## Exercise objective
Please return exactly the lines from the one containing "## MoCl5 + N2H4" through the end of the records, including both.

[Records contained in a dataset]
-.-.-

## the gas-phase reaction CH3CH(CH3)NCH2 → CH3CHCH2 + CH2NH
CCSD(T)//PBE0-D3(BJ) results
remark: not checked against measurements
reaction enthalpy at 298 K: 90.2 kJ/mol

## the gas-phase reaction Hf(NMe2)3(OiPr) → HfH(NMe2)3 + Me2CO
ωB97M(2)//PBE0-D3(BJ) results
remark: not checked against measurements
reaction enthalpy at 298 K: 218.0 kJ/mol

## gas-phase reaction between WCl5 and SiCl2 yielding the insertion product W(SiCl3)Cl4
r2SCAN-D4//ωB97X-D3(BJ) results
remark: the same calculation in ωB97M-V missed its lab check on transition metals' reaction enthalpies; strong spin-orbit coupling is left out
enthalpy of reaction at 298 K: -159.3 kJ/mol

## the gas-phase oxidative addition Rh(C2H4)(acac) + SiH2Cl2 → Rh(SiH2Cl)(C2H4)(acac)Cl, acac: acetylacetonate
ωB97M-V//ωB97X-D3(BJ) results
remark: this method missed its lab check on transition metals' reaction enthalpies; the bond is only partly broken in the product
enthalpy of reaction at 298 K: -117.5 kJ/mol
molar Gibbs energy change on reaction at 100 °C and a pressure of 1 bar: -48.4 kJ/mol
molar Gibbs energy change on reaction at 200 °C and a pressure of 1 bar: -29.4 kJ/mol
molar Gibbs energy change on reaction at 300 °C and a pressure of 1 bar: -10.6 kJ/mol
molar Gibbs energy change on reaction at 400 °C and a pressure of 1 bar: 8.1 kJ/mol

## gas-phase reaction WOF2 → WF2 + O
CCSD(T)//PBE0-D3(BJ) results
remark: not checked against measurements; spin-orbit coupling is treated only roughly; a ground state's spin is unsure
reaction enthalpy at 298 K: 738.1 kJ/mol

## SiH2I2 + CH3 → SiH2I + CH3I (abstraction, gas phase)
PBE0-D3(BJ)//ωB97X-D3(BJ) results
enthalpy of reaction at 298 K: 62.8 kJ/mol

## gas-phase reaction MoF6 + SiH(NH2)3 → MoHF5 + SiF(NH2)3, second reactant: a molecular model of a hydride on nitride; surface modeled: silicon nitride
ωB97M-V//ωB97X-D3(BJ) results
remark: not checked against measurements
enthalpy of reaction at 298 K: -56.7 kJ/mol
molar Gibbs energy change on reaction at 100 °C and a pressure of 1 bar: -64.9 kJ/mol
molar Gibbs energy change on reaction at 200 °C and a pressure of 1 bar: -67.0 kJ/mol
molar Gibbs energy change on reaction at 300 °C and a pressure of 1 bar: -69.1 kJ/mol
molar Gibbs energy change on reaction at 400 °C and a pressure of 1 bar: -71.2 kJ/mol

## gas-phase reaction ZnH(SiMe3) → Zn + SiHMe3
CCSD(T)//PBE0-D3(BJ) results
remark: not checked against measurements
reaction enthalpy at 298 K: -14.8 kJ/mol

## gas-phase reaction SiF2(CH3)2 → SiF2CH2 + CH4
PBE0-D3(BJ) results
remark: not checked against measurements
reaction enthalpy at 298 K: 289.3 kJ/mol
ΔS_reaction (T = 298 K, P = 1 bar): 139 J/(mol K)

## homogeneous gas reaction in which RhCl(CO) oxidatively adds SiH2Cl2 to afford Rh(SiH2Cl)Cl2(CO)
PW6B95-D3(BJ)//ωB97X-D3(BJ) results
remark: the same calculation in ωB97M-V missed its lab check on transition metals' reaction enthalpies
enthalpy of reaction at 298 K: -78.2 kJ/mol

## gas-phase reaction Si(CH3)3(OH) → Si(CH2)(CH3)2(OH) + H
CCSD(T)//PBE0-D3(BJ) results
remark: not checked against measurements
reaction enthalpy at 298 K: 421.8 kJ/mol

## gas-phase reaction AsH2(tBu) + NH3 → AsH2(NH2) + isobutane
ωB97M-V//PBE0-D3(BJ) results
remark: not checked against measurements
reaction enthalpy at 298 K: 14.3 kJ/mol
Gibbs free energy of reaction at 298 K and 1 bar: 9 kJ/mol
Gibbs free energy of reaction at 500 K and 1 bar: 5 kJ/mol
Gibbs free energy of reaction at 700 K and 1 bar: 3 kJ/mol

## oxidative addition reaction [Ir(acac)] + H2O → [IrH(acac)(OH)] in the gas phase, acac: acetylacetonate
PBE0-D3(BJ)//ωB97X-D3(BJ) results
remark: the same calculation in ωB97M-V missed its lab check on transition metals' reaction enthalpies
enthalpy of reaction at 298 K: -174.0 kJ/mol

## the gas-phase reaction SiH3OCH(CH2N(CH3)2)(CH3) → SiH3OCH(CH2NCH3)(CH3) + CH3
optB88-vdW//PBE0-D3(BJ) results
remark: not checked against measurements
reaction enthalpy at 298 K: 314.1 kJ/mol

## the gas-phase reaction SeH(vinyl) → SeH2 + C2H2
CCSD(T)//PBE0-D3(BJ) results
remark: not checked against measurements
reaction enthalpy at 298 K: 128.5 kJ/mol

## gas-phase reaction CH3CH(OH)CH2NCH2 → CH3CH(CH2)OH + CH2N
ωB97M(2)//PBE0-D3(BJ) results
remark: not checked against measurements
reaction enthalpy at 298 K: 323.7 kJ/mol

## gas-phase reaction Nb(OEt)5 → Nb(OH)(OEt)4 + C2H4
CCSD(T)//PBE0-D3(BJ) results
remark: not checked against measurements
reaction enthalpy at 298 K: 59.5 kJ/mol

## gas-phase reaction BiH2Cl → BiH + HCl
ωB97M(2)//PBE0-D3(BJ) results
remark: not checked against measurements; spin-orbit coupling is treated only roughly
reaction enthalpy at 298 K: 69.7 kJ/mol

## reaction of AlH(CH3)2 with Si2H6 to form Al(SiH3)(CH3)2 and SiH4 in the gas phase
ωB97M-V//ωB97X-D3(BJ) results
remark: not checked against measurements
enthalpy of reaction at 298 K: -1.2 kJ/mol
molar Gibbs energy change on reaction at 100 °C and a pressure of 1 bar: -0.5 kJ/mol
molar Gibbs energy change on reaction at 200 °C and a pressure of 1 bar: 0.3 kJ/mol
molar Gibbs energy change on reaction at 300 °C and a pressure of 1 bar: 1.2 kJ/mol
molar Gibbs energy change on reaction at 400 °C and a pressure of 1 bar: 2.2 kJ/mol

## gas-phase reaction SiCl3OCH(CH2N(CH3)2)(CH3) → SiCl3OC(CH2)(CH3) + HN(CH3)2
r2SCAN-D4//PBE0-D3(BJ) results
remark: not checked against measurements
reaction enthalpy at 298 K: 77.7 kJ/mol

## gas-phase reaction CH3NH2 → CH2NH + H2
r2SCAN-D4//PBE0-D3(BJ) results
remark: not checked against measurements
reaction enthalpy at 298 K: 117.8 kJ/mol

## gas-phase reaction BHI2 → BI + HI
ωB97M(2)//PBE0-D3(BJ) results
remark: not checked against measurements
reaction enthalpy at 298 K: 344.0 kJ/mol

## the gas-phase reaction Al(Me-amd)(CH3)2 → AlH(CH3)2 + CH3NC(CH3)NCH2, Me-amd: N,N'-dimethylacetamidinate
rev-vdW-DF2//PBE0-D3(BJ) results
remark: the same calculation in ωB97M-V missed its lab check
reaction enthalpy at 298 K: 301.7 kJ/mol

## MoCl5 + N2H4 → Mo(NH2NH)Cl4 + HCl (gas-phase protonolysis)
ωB97M-V//ωB97X-D3(BJ) results
remark: this method missed its lab check on transition metals' reaction enthalpies
enthalpy of reaction at 298 K: -64.7 kJ/mol
molar Gibbs energy change on reaction at 100 °C and a pressure of 1 bar: -55.7 kJ/mol
molar Gibbs energy change on reaction at 200 °C and a pressure of 1 bar: -53.7 kJ/mol
molar Gibbs energy change on reaction at 300 °C and a pressure of 1 bar: -51.8 kJ/mol
molar Gibbs energy change on reaction at 400 °C and a pressure of 1 bar: -50.1 kJ/mol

-.-.-

## Exercise answer
## MoCl5 + N2H4 → Mo(NH2NH)Cl4 + HCl (gas-phase protonolysis)
ωB97M-V//ωB97X-D3(BJ) results
remark: this method missed its lab check on transition metals' reaction enthalpies
enthalpy of reaction at 298 K: -64.7 kJ/mol
molar Gibbs energy change on reaction at 100 °C and a pressure of 1 bar: -55.7 kJ/mol
molar Gibbs energy change on reaction at 200 °C and a pressure of 1 bar: -53.7 kJ/mol
molar Gibbs energy change on reaction at 300 °C and a pressure of 1 bar: -51.8 kJ/mol
molar Gibbs energy change on reaction at 400 °C and a pressure of 1 bar: -50.1 kJ/mol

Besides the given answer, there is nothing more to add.